**TASK STATEMENT:** Restate word for word the lines of the entries below, starting with the line that holds "[r²SCAN] WH2 [No." and ending with the line that holds "[r²SCAN] Li2Tm2Zn15 [No.", and no others.

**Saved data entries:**
[r²SCAN] SrCdBiH [No. 164]: formation energy from the elements = -0.55 eV per atom
[HSE06] SiHF [No. 62]: calculated energy gap = 2.87 eV
[r²SCAN] K2Zn2AlAs3 [No. 6]: maximum phonon frequency ω_max at the Gamma point (no NAC) = 357 1/cm
[r2SCAN+rVV10] KNa2AlF6 [No. 225]: net magnetic moment μ = 0.00 μB per atom
[HSE06+D3] NbSe2Br2 [C2/m]: net magnetic moment μ = 0.00 μB per atom
[r²SCAN] indium sulphide [No. 60]: high-frequency dielectric constant = 8.36; vs expt.: In2S3 (I41/amd): electronic permittivity 6.5
[r2SCAN+rVV10] CsHfIO6 [No. 149]: static dielectric constant κ = 7.4
[r²SCAN] WH2 [No. 186]: calculated density = 14.76 g/cm3, E_compound − E_competing phases = 286 meV per atom, atomisation energy per atom = 3.93 eV per atom, DOS at the Fermi level = 0.23 per eV per atom
[r²SCAN] CuScSeS [No. 156]: static dielectric constant κ = 18.3
[r²SCAN] Li2Tm2Zn15 [No. 166]: bulk modulus B_0 = 87 GPa
[HSE06] NaBi(CO3)2 [No. 15]: net magnetic moment μ = 0.00 μB per atom
[PET-MAD, anharmonic (SCPH), on a structure that the potential relaxed and DFT didn't] Rh3H8 [No. 221], temperature: 300: lowest static phonon frequency in the supercell at 300 K (SCPH, machine-learned potential) = 76 1/cm, static-limit frequency of the lowest-lying mode that doubles the unit cell, from SCPH at 300 K with a machine-learned force field = 76 1/cm, anharmonicity score σ^A with quantum zero-point fluctuations at 300 K from SCPH using an MLIP = 0.53, vibrational free energy at 300 K from SCPH with a machine-learned potential = 121.6 meV per atom, lowest temperature of dynamical stability from SCPH with an MLIP = 0.0 K, anharmonicity measure σ^A at 300 K without zero-point motion (SCPH, machine-learned potential) = 0.35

**SOLUTION:**
[r²SCAN] WH2 [No. 186]: calculated density = 14.76 g/cm3, E_compound − E_competing phases = 286 meV per atom, atomisation energy per atom = 3.93 eV per atom, DOS at the Fermi level = 0.23 per eV per atom
[r²SCAN] CuScSeS [No. 156]: static dielectric constant κ = 18.3
[r²SCAN] Li2Tm2Zn15 [No. 166]: bulk modulus B_0 = 87 GPa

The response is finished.